* _EXERCISE DIRECTIONS_
Reproduce exactly the lines below, from the first through the one containing "ML-DFT-r2SCAN & 3.23 \\", and nothing more.

PROVIDED MATERIAL below:

formula & space group & system & method & ΔE$_{f}$ [eV] \\
\hline
Hf-Mn-Pt compound HfMn$_{2}$Pt$_{9}$ & P4/mmm & neutral $\mathrm{V_{Pt}}$, under platinum-rich conditions & ML-DFT-r2SCAN & 1.64 \\
yttrium orthoaluminate & Pnma & neutral $\mathrm{V_{Al}}$, under aluminum-rich conditions & ML-DFT-r2SCAN & 13.34 \\
KNaMnAs$_{2}$O$_{6}$ & P2$_{1}$ & neutral $\mathrm{V_{O}}$, under oxygen-rich conditions & ML-r2SCAN+U & 2.74 \\
Ti-Nb-Pb compound Ti$_{4}$NbPb$_{5}$ & R-3m & neutral $\mathrm{V_{Pb}}$, under lead-rich conditions & ML-DFT-r2SCAN & 1.31 \\
calcium manganese germanide (Ca$_{2}$MnGe$_{2}$) & C2/m & neutral $\mathrm{V_{Ge}}$, under germanium-rich conditions & ML-DFT-r2SCAN & 2.28 \\
lanthanum zirconium nitride (La$_{3}$ZrN$_{4}$) & C2/c & neutral $\mathrm{V_{La}}$, under lanthanum-rich conditions & ML-DFT-r2SCAN & 2.98 \\
Y-Ag compound YAg$_{2}$ & I4/mmm & neutral $\mathrm{V_{Y}}$, under yttrium-rich conditions & ML-DFT-r2SCAN & 2.74 \\
K6AlO3 & P-1 & neutral K vacancy, K-rich & ML-DFT-r2SCAN & 1.26 \\
zirconium titanium nitride (Zr$_{2}$TiN$_{4}$) & P2$_{1}$/m & neutral $\mathrm{V_{N}}$, under nitrogen-rich conditions & ML-DFT-r2SCAN & 1.77 \\
lithium thorium sulfide (Li$_{2}$Th$_{3}$S$_{7}$) & P6$_{3}$ & neutral $\mathrm{V_{S}}$, under sulfur-rich conditions & ML-DFT-r2SCAN & 3.98 \\
mercury tin arsenide (HgSnAs$_{2}$) & I-42d & neutral $\mathrm{V_{Sn}}$, under tin-rich conditions & ML-r2SCAN+rVV10 & 1.80 \\
cesium zinc tin telluride (Cs$_{2}$ZnSnTe$_{4}$) & I-42m & neutral $\mathrm{V_{Te}}$, under tellurium-rich conditions & ML-r2SCAN+rVV10 & 1.48 \\
iron aluminum silicide (Fe$_{3}$Al$_{9}$Si) & Cmmm & neutral $\mathrm{V_{Fe}}$, under iron-rich conditions & ML-DFT-r2SCAN & 1.86 \\
Li-V-Zn-Al compound LiVZn$_{3}$Al & P-6 & neutral $\mathrm{Vac_{V}}$, under vanadium-rich conditions & ML-DFT-r2SCAN & 1.34 \\
Dy-Os-Sn compound Dy$_{2}$Os$_{2}$Sn & C2/c & neutral $\mathrm{V_{Sn}}$, under tin-rich conditions & ML-DFT-r2SCAN & 3.23 \\
Ag$_{2}$CdSnTe$_{3}$Se & Cm & neutral $\mathrm{V_{Te}}$, under tellurium-rich conditions & ML-r2SCAN+rVV10 & 1.51 \\
silver magnesium indium telluride (AgMg$_{2}$InTe$_{4}$) & I-42m & neutral $\mathrm{V_{In}}$, under indium-rich conditions & ML-r2SCAN+rVV10 & 3.70 \\
zirconium lanthanum sulfide (Zr$_{3}$LaS) & Cmcm & neutral $\mathrm{V_{La}}$, under lanthanum-rich conditions & ML-DFT-r2SCAN & 2.68 \\
Gd3Y2AsRuO13 & P-1 & neutral As vacancy, As-rich & ML-DFT-r2SCAN & 7.67 \\
ErMoN2 & Pnma & neutral N vacancy, N-rich & ML-DFT-r2SCAN & 2.36 \\
Y6MgAg5 & Immm & neutral Y vacancy, Y-rich & ML-DFT-r2SCAN & 1.81 \\
Ti-Ir-V compound Ti$_{2}$IrV$_{2}$ & I4/mmm & neutral $\mathrm{Vac_{V}}$, under vanadium-rich conditions & ML-DFT-r2SCAN & 2.19 \\
Cu3MoO6 & R3 & neutral O vacancy, O-rich & ML-DFT-r2SCAN & 2.14 \\
Sr$_{2}$GeTe$_{3}$ & Pnma & neutral $\mathrm{V_{Ge}}$, under germanium-rich conditions & ML-r2SCAN+rVV10 & 0.98 \\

According to ML-DFT (r2SCAN), silver containing dissolved yttrium at 550 kelvin has a free energy of segregation to grain boundaries of -0.42 eV.
At the ML-r2SCAN+U and HSE06 level, CsNiCl3 (space group P63/mmc) shows a static permittivity of 6.11.
According to ML-hybrid DFT (HSE06), the (100) cubic ordered Zn<sub>0.25</sub>Cd<sub>0.75</sub>Se surface (space group #215) (from the bulk band edges) has an ionization energy of 5.92 eV.
According to ML-r2SCAN+rVV10, the (10-1) surface of Nb2VS4 (space group C2/m) has a work function of 4.59 eV.
According to an ML model of a learned potential, amorphous Si66Mg18Sr16 oxynitride with 34% N has a density of 3.05 g/cm³.
At the ML-DFT (r2SCAN) level, amorphous Ni–Hf–Ge (17 at.% Ni, 16 at.% Hf and 67 at.% Ge) (remark: a learned potential made the glass) shows a density of 8.19 g/cm³.
At the ML-DFT (r2SCAN) level, Ta2Te5 (space group C2/m) shows an energy of formation of -0.36 eV/atom.
At the ML-r2SCAN+rVV10 level, the (021) monoclinic LiYb<sub>3</sub>Ti<sub>4</sub>O<sub>12</sub> surface (space group #8) shows a surface energy of 1.45 J/m2.
At the ML-hybrid DFT (HSE06) level, trigonal RbNaPuCl<sub>6</sub> (space group #163) shows an estimated band gap of 2.84 eV.
According to ML-r2SCAN+rVV10, amorphous Zr69Y20C7Si4 oxide (remark: a learned potential made the glass) has a density of 5.23 g/cm³.
According to ML-HSE06 with spin–orbit coupling, the InGaSb (43.75% In)–In<sub>0.25</sub>Al<sub>0.75</sub>As<sub>0.4375</sub>Sb<sub>0.5625</sub> heterointerface on InAs(001) (remark: this method failed a lab check) has a hole barrier from the first layer into the second of 0.70 eV.
According to ML-r2SCAN+rVV10 with HSE06 band edges, trigonal BaZnO<sub>2</sub> (01-12) on top of tetragonal ZnGeP<sub>2</sub> (110) has a valence offset (film less substrate) of -1.95 eV.
At the ML-DFT (r2SCAN) level, amorphous Ge–P–Se–S (28 at.% Ge, 34 at.% P, 13 at.% Se and 25 at.% S) (remark: a learned potential made the glass) shows a static dielectric constant of 11.7.
At the ML-DFT (r2SCAN) level, rhombohedral La<sub>2</sub>ZnSn<sub>3</sub> (space group #161) shows a plasma frequency of 1.14 eV.
At the ML-r2SCAN with HSE06 band edges level, a calcium-on-silicon antisite defect in orthorhombic Ca<sub>2</sub>SiO<sub>4</sub> (C2S) (space group #36) (optimal growth conditions for forming the defect) (remark: further charges may be stable) shows a formation energy with Fermi level in mid gap of 0.65 eV.
At the ML-DFT (r2SCAN) level, Hf<sub>5</sub>Si<sub>3</sub> on Si (100), with interfacial Cl shows an interface energy of 0.77 J/m².
At the ML-DFT (r2SCAN) level, the (001) monoclinic La<sub>4</sub>NiPt surface (space group #11) shows a surface energy of 0.73 J/m2.
According to ML-r2SCAN+rVV10 with HSE06 band edges, cubic CdS (110) contacted by tetragonal Nb<sub>5</sub>Te<sub>4</sub> (100) (remark: this method failed a lab check) has an electron barrier of 0.08 eV.
At the ML-HSE06 with spin–orbit coupling level, the InAs–In<sub>0.625</sub>Al<sub>0.375</sub>As<sub>0.5</sub>Sb<sub>0.5</sub> heterointerface on GaAs<sub>0.9375</sub>P<sub>0.0625</sub>(001) (remark: this method failed a lab check) shows a hole barrier from the first layer into the second of -0.36 eV.
At the ML-hybrid DFT (HSE06) level, substitutional bromine on the sulfur site in cubic BiRhS (space group #198) (remark: further charges may be stable) shows a transition level above valence band (0/-1) of 1.08 eV.
According to ML-DFT (r2SCAN), Ca2NiZn7 (space group P-4m2) has an estimated band gap of 0.00 eV.
At the ML-DFT (r2SCAN) level, monoclinic Li<sub>8</sub>Mg<sub>3</sub>Ca<sub>3</sub>Si<sub>4</sub>N<sub>12</sub> (space group #3) shows an electronic permittivity by r2SCAN of 4.43.
At the ML-DFT (r2SCAN) level, cubic IrPt (space group #221) shows a plasma frequency of 8.69 eV.
According to ML-r2SCAN+rVV10 with HSE06 band edges, I4/mmm Ba2HfS4(001) on R-3m CaUO4(01-12) has a valence offset (film less substrate) of 1.91 eV.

End of PROVIDED MATERIAL.

* _TASK OUTPUT_
formula & space group & system & method & ΔE$_{f}$ [eV] \\
\hline
Hf-Mn-Pt compound HfMn$_{2}$Pt$_{9}$ & P4/mmm & neutral $\mathrm{V_{Pt}}$, under platinum-rich conditions & ML-DFT-r2SCAN & 1.64 \\
yttrium orthoaluminate & Pnma & neutral $\mathrm{V_{Al}}$, under aluminum-rich conditions & ML-DFT-r2SCAN & 13.34 \\
KNaMnAs$_{2}$O$_{6}$ & P2$_{1}$ & neutral $\mathrm{V_{O}}$, under oxygen-rich conditions & ML-r2SCAN+U & 2.74 \\
Ti-Nb-Pb compound Ti$_{4}$NbPb$_{5}$ & R-3m & neutral $\mathrm{V_{Pb}}$, under lead-rich conditions & ML-DFT-r2SCAN & 1.31 \\
calcium manganese germanide (Ca$_{2}$MnGe$_{2}$) & C2/m & neutral $\mathrm{V_{Ge}}$, under germanium-rich conditions & ML-DFT-r2SCAN & 2.28 \\
lanthanum zirconium nitride (La$_{3}$ZrN$_{4}$) & C2/c & neutral $\mathrm{V_{La}}$, under lanthanum-rich conditions & ML-DFT-r2SCAN & 2.98 \\
Y-Ag compound YAg$_{2}$ & I4/mmm & neutral $\mathrm{V_{Y}}$, under yttrium-rich conditions & ML-DFT-r2SCAN & 2.74 \\
K6AlO3 & P-1 & neutral K vacancy, K-rich & ML-DFT-r2SCAN & 1.26 \\
zirconium titanium nitride (Zr$_{2}$TiN$_{4}$) & P2$_{1}$/m & neutral $\mathrm{V_{N}}$, under nitrogen-rich conditions & ML-DFT-r2SCAN & 1.77 \\
lithium thorium sulfide (Li$_{2}$Th$_{3}$S$_{7}$) & P6$_{3}$ & neutral $\mathrm{V_{S}}$, under sulfur-rich conditions & ML-DFT-r2SCAN & 3.98 \\
mercury tin arsenide (HgSnAs$_{2}$) & I-42d & neutral $\mathrm{V_{Sn}}$, under tin-rich conditions & ML-r2SCAN+rVV10 & 1.80 \\
cesium zinc tin telluride (Cs$_{2}$ZnSnTe$_{4}$) & I-42m & neutral $\mathrm{V_{Te}}$, under tellurium-rich conditions & ML-r2SCAN+rVV10 & 1.48 \\
iron aluminum silicide (Fe$_{3}$Al$_{9}$Si) & Cmmm & neutral $\mathrm{V_{Fe}}$, under iron-rich conditions & ML-DFT-r2SCAN & 1.86 \\
Li-V-Zn-Al compound LiVZn$_{3}$Al & P-6 & neutral $\mathrm{Vac_{V}}$, under vanadium-rich conditions & ML-DFT-r2SCAN & 1.34 \\
Dy-Os-Sn compound Dy$_{2}$Os$_{2}$Sn & C2/c & neutral $\mathrm{V_{Sn}}$, under tin-rich conditions & ML-DFT-r2SCAN & 3.23 \\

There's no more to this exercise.